What is needed: Write out only the opening lines of the entries, through the line with "MgCl2(0001) [P-3m1]/MgSe2(100) [Pa-3]".

(Dataset entries)
# # #

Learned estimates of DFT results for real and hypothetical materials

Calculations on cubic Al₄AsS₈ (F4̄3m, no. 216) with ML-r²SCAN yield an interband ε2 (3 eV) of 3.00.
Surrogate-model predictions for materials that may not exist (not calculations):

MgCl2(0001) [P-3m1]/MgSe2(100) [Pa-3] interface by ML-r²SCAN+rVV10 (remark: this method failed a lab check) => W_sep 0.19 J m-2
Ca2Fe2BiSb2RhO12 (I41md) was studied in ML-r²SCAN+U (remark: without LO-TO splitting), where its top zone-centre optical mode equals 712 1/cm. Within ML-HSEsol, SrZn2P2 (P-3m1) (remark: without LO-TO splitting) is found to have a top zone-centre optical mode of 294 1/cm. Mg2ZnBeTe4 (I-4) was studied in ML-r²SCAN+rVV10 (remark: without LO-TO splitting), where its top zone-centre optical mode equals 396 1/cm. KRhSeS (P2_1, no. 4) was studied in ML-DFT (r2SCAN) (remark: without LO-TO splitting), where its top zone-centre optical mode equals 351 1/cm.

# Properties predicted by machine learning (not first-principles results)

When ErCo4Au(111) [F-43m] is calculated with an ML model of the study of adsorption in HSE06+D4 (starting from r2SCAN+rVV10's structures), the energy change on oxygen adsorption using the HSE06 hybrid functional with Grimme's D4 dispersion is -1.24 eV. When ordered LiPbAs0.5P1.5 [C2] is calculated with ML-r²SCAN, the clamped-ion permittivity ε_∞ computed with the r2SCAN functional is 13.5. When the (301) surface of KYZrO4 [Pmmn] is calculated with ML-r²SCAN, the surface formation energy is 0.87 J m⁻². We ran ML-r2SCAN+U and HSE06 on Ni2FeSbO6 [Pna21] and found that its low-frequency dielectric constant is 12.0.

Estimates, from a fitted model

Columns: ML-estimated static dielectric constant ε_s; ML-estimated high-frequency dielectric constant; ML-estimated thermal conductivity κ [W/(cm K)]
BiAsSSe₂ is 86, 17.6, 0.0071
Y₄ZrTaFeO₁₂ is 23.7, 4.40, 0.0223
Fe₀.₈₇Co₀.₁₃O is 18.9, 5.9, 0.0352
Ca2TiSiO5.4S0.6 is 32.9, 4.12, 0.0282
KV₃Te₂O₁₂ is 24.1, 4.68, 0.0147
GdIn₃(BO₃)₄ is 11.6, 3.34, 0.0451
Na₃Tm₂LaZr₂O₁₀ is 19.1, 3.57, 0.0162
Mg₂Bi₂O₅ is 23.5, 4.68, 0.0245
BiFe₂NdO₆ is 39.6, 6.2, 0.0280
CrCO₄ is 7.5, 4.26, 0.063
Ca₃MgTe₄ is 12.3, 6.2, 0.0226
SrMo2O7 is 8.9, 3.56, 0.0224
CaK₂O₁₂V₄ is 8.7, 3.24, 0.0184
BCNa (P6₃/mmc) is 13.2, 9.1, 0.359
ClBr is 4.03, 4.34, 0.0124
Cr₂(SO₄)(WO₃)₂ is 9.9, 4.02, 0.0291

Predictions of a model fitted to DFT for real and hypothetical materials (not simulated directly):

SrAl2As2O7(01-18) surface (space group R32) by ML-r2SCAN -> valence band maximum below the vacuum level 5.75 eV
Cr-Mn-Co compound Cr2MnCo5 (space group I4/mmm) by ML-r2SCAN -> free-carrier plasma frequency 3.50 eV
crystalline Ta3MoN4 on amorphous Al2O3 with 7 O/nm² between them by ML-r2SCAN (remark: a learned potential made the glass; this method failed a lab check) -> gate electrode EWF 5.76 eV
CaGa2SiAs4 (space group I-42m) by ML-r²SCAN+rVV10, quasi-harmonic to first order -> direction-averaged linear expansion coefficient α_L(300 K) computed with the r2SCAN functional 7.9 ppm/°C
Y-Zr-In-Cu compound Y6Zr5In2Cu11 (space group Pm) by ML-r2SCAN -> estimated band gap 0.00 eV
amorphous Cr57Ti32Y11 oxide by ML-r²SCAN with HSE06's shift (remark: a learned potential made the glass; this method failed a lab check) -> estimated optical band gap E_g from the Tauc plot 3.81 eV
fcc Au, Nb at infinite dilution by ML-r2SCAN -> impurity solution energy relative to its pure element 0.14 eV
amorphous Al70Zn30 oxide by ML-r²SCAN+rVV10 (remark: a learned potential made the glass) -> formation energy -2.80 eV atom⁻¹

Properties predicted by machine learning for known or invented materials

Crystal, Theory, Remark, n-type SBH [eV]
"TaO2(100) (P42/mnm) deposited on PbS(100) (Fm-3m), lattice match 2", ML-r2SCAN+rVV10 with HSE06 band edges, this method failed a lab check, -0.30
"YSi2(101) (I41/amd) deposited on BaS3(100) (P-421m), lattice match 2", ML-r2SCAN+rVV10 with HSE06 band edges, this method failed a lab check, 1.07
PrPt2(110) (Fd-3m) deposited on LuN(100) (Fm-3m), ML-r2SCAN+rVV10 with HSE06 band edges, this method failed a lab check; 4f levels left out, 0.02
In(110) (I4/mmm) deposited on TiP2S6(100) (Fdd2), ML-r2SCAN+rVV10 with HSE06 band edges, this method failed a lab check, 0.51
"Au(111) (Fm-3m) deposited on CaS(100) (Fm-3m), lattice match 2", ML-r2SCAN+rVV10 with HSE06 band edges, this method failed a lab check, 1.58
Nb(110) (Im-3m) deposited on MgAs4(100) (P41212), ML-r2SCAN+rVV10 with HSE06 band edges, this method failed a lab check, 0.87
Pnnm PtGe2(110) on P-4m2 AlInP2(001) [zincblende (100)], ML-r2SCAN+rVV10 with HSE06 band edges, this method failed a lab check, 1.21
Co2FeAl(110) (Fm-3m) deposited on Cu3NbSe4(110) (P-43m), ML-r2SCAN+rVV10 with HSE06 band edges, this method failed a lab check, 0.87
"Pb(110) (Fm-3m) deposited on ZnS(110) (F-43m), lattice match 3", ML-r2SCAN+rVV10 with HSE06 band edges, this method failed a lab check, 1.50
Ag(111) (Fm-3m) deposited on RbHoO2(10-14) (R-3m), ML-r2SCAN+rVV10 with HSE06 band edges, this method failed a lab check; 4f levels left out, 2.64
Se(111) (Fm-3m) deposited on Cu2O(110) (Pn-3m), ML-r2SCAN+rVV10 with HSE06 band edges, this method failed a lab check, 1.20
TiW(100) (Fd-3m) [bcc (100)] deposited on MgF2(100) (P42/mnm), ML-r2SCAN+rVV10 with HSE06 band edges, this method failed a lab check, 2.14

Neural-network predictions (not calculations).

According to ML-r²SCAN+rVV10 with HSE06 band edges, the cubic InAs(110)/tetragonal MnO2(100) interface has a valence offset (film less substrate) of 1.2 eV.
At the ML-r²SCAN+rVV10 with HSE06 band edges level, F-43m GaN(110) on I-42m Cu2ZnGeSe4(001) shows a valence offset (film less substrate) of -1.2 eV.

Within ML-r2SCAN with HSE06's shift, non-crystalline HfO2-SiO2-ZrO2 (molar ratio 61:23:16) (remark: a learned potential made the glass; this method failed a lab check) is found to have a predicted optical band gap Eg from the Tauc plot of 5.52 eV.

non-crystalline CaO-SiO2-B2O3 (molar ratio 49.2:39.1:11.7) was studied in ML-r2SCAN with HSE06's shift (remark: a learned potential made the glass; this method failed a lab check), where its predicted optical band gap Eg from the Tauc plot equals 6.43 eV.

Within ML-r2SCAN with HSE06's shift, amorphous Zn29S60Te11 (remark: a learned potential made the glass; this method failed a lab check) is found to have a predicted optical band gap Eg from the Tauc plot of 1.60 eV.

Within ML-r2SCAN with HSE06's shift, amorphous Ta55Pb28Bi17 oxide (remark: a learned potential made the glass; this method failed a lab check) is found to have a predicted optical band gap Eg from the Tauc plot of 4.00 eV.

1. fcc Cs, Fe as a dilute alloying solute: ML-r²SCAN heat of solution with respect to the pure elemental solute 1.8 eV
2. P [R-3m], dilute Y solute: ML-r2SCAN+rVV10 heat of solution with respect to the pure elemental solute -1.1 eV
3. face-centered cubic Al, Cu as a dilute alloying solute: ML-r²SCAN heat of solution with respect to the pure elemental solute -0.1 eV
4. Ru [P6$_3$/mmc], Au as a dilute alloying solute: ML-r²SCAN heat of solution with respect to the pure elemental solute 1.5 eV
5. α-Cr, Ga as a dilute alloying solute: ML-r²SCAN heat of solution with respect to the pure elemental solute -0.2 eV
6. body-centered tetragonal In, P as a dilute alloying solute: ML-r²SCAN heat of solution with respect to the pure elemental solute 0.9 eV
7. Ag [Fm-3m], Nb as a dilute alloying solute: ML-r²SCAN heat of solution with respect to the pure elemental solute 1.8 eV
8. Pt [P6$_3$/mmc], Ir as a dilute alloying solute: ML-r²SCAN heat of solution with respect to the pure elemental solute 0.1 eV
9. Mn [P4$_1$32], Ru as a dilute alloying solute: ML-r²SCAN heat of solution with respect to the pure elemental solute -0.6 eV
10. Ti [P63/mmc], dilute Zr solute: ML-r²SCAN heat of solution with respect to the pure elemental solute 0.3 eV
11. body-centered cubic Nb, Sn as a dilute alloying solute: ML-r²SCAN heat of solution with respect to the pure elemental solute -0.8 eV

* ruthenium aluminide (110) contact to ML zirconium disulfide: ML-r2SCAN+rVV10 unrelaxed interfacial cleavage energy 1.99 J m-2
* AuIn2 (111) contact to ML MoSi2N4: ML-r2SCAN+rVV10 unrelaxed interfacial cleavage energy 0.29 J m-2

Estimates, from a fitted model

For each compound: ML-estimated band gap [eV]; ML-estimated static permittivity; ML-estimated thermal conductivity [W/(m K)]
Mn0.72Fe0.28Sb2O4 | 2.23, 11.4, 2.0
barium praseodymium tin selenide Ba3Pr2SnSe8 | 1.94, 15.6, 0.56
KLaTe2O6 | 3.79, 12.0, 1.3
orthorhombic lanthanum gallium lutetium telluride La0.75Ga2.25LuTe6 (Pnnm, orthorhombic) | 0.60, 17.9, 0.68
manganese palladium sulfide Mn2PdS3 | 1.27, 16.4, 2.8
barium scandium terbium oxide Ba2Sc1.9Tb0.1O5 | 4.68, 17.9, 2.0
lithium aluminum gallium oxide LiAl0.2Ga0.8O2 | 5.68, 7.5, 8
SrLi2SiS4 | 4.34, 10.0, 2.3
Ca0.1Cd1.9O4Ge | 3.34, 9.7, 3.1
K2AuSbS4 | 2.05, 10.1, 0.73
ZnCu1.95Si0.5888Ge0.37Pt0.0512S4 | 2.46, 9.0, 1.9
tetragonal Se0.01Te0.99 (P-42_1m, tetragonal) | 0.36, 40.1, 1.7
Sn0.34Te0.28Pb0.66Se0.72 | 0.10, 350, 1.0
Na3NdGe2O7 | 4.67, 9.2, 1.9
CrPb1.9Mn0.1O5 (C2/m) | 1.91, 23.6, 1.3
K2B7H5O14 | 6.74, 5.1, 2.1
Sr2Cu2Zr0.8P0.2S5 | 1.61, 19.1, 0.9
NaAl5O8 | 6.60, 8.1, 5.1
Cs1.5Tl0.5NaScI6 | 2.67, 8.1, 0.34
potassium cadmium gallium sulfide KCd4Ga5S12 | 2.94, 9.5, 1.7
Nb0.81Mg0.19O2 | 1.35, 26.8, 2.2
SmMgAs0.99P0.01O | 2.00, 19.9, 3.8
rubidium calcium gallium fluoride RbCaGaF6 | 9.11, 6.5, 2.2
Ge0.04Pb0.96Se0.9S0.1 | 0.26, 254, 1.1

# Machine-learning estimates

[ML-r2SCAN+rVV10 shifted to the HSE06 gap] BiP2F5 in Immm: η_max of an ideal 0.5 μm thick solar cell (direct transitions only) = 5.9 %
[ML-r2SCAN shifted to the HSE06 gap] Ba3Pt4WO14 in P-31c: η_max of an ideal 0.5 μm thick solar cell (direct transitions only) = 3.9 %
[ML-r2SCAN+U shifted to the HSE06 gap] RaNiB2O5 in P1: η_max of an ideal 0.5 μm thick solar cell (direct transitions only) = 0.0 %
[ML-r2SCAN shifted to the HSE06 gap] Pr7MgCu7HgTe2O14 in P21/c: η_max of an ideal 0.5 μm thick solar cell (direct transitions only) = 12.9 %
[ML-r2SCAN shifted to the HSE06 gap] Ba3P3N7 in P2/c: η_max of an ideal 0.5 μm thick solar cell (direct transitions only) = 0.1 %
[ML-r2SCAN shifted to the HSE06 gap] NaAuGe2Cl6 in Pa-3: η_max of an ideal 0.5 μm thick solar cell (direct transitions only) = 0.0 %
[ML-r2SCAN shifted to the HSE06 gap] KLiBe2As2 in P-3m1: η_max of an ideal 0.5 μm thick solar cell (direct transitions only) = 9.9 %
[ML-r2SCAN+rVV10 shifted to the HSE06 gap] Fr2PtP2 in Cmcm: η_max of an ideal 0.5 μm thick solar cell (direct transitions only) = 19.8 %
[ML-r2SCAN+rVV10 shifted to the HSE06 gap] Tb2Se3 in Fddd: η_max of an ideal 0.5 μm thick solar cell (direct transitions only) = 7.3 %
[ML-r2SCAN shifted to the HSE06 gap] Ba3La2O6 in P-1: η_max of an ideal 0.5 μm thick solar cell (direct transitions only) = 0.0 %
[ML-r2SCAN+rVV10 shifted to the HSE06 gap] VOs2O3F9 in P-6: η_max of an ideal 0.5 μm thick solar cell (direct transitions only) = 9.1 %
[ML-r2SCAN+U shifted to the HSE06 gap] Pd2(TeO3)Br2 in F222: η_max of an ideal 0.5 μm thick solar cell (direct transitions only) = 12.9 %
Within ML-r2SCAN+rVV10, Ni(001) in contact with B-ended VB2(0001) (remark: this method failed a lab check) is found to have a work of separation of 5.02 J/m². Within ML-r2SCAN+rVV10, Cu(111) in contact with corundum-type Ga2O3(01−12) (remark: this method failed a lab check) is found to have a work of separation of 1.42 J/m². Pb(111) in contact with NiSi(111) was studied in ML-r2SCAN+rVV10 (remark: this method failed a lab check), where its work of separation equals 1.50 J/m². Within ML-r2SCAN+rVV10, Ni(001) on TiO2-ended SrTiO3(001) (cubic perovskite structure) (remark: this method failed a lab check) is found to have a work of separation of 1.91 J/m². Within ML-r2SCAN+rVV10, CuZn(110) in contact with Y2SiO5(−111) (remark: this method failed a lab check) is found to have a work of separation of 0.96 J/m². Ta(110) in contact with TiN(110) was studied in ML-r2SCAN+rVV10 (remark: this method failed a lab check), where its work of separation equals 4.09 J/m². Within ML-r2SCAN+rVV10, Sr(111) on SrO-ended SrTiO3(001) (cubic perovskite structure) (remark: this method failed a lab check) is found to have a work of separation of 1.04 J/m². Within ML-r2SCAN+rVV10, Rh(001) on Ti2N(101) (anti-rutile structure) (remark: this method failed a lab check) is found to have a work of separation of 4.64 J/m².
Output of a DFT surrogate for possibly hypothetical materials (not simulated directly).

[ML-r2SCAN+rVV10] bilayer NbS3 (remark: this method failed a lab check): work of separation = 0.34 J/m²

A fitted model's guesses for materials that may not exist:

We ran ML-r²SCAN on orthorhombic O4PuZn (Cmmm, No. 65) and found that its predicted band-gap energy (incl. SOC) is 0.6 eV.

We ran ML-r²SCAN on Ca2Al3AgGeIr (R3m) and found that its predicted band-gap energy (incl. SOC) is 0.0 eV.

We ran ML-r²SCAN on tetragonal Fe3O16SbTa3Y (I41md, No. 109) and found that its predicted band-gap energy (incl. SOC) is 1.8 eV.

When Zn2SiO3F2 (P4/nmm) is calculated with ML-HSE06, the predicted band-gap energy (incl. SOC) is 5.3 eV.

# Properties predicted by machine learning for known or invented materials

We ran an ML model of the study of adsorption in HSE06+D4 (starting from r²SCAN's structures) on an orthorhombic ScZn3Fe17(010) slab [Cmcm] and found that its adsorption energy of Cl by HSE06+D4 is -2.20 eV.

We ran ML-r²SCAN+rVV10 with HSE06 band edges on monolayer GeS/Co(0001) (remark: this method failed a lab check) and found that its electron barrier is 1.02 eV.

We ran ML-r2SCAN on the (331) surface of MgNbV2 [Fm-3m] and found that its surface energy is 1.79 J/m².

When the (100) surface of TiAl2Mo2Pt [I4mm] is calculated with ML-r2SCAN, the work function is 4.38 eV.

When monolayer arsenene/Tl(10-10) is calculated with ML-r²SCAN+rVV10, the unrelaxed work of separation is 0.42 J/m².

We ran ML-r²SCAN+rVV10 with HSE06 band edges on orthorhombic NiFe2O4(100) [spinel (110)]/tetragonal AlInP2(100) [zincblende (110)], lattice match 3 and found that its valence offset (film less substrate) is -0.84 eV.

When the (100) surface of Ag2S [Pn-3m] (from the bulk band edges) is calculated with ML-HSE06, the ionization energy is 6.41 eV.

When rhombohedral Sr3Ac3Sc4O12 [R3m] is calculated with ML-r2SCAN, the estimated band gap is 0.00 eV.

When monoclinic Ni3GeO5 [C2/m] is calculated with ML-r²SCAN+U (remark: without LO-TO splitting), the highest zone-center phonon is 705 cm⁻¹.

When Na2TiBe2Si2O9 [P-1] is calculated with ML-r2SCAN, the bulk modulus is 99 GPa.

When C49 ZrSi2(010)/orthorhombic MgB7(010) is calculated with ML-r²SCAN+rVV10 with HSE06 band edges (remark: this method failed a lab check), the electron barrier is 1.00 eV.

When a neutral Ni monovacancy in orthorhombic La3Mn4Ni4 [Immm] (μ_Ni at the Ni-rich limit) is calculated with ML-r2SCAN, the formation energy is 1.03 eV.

# # #

Response to the exercise:
Learned estimates of DFT results for real and hypothetical materials

Calculations on cubic Al₄AsS₈ (F4̄3m, no. 216) with ML-r²SCAN yield an interband ε2 (3 eV) of 3.00.
Surrogate-model predictions for materials that may not exist (not calculations):

MgCl2(0001) [P-3m1]/MgSe2(100) [Pa-3] interface by ML-r²SCAN+rVV10 (remark: this method failed a lab check) => W_sep 0.19 J m-2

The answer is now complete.